Look through the listing for the word "mass". Copy each line that has it.

→ Excerpted records:
****************************************
At the ML-DFT-HSE06 level, FrCu3SeS (P3m1) shows a predicted band gap of 2.6 eV.
According to ML-r2SCAN+rVV10, amorphous Mg58Ge20Y12Si10 oxide (remark: a learned potential made the glass) has a formation energy of -2.8 eV/atom.
According to ML-r2SCAN+rVV10, C$_6$H$_8$Be$_2$F$_6$N$_4$ (C2/c) has a hole mass of 4 m_e.
According to ML-DFT-r2SCAN, CuTi$_2$SbO$_6$ (P1) has a shear modulus of 37 GPa.
According to ML-DFT-r2SCAN, a-SiO$_2$/(Dy,Sm)O$_x$/a-HfO$_2$ (Dy:Sm = 75:25 in the interlayer) (remark: a learned potential made the glass; this method failed a lab check; the HfO2 is largely crystalline) has a threshold shift of -0.41 V.
At the ML-r2SCAN+rVV10 with HSE06 band edges level, a CaF$_2$ (111)/Ge (100) junction shows a valence offset (film less substrate) of -5.9 eV.
At the ML model of the study of adsorption in HSE06+D4 (starting from r2SCAN's structures) level, the (001) face of Hf$_2$TiC$_3$ (Immm) shows an adsorption energy of F by HSE06+D4 of -0.5 eV.
According to an ML model of a dielectric-dependent hybrid+SOC, the interface of BaZrO$_3$ with Sr$_{0.5}$Pb$_{0.5}$TiO$_3$ (substrate: PbHfO$_3$(001)) (remark: this method failed a lab check) has a hole barrier from the first layer into the second of -1.2 eV.
According to ML-r2SCAN+rVV10, ordered AgIn$_{0.5}$Ga$_{0.5}$Se$_2$ (I$\bar{4}$) has a mean lattice thermal conductivity with one isotope of each element at 300 K by the Boltzmann equation in r2SCAN of 0.6 W/(m K).
According to ML-r2SCAN+D3, Ga–Sb–Te–S glass (8 at.% Ga, 14 at.% Sb, 28 at.% Te and 50 at.% S) (remark: a learned potential made the glass) has a predicted gap without tail states of 1.1 eV.
At the ML-DFT-r2SCAN level, Ge2BiAsS7 (Pc) shows a mean electron effective mass of 0.7 electron masses.
According to ML-r2SCAN with HSE06's shift, Sc–Ge–Se glass (22 at.% Sc, 42 at.% Ge and 36 at.% Se) (remark: a learned potential made the glass; this method failed a lab check) has a predicted Tauc gap of 1.2 eV.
****************************************
→ Answer space:
According to ML-r2SCAN+rVV10, C$_6$H$_8$Be$_2$F$_6$N$_4$ (C2/c) has a hole mass of 4 m_e.
At the ML-DFT-r2SCAN level, Ge2BiAsS7 (Pc) shows a mean electron effective mass of 0.7 electron masses.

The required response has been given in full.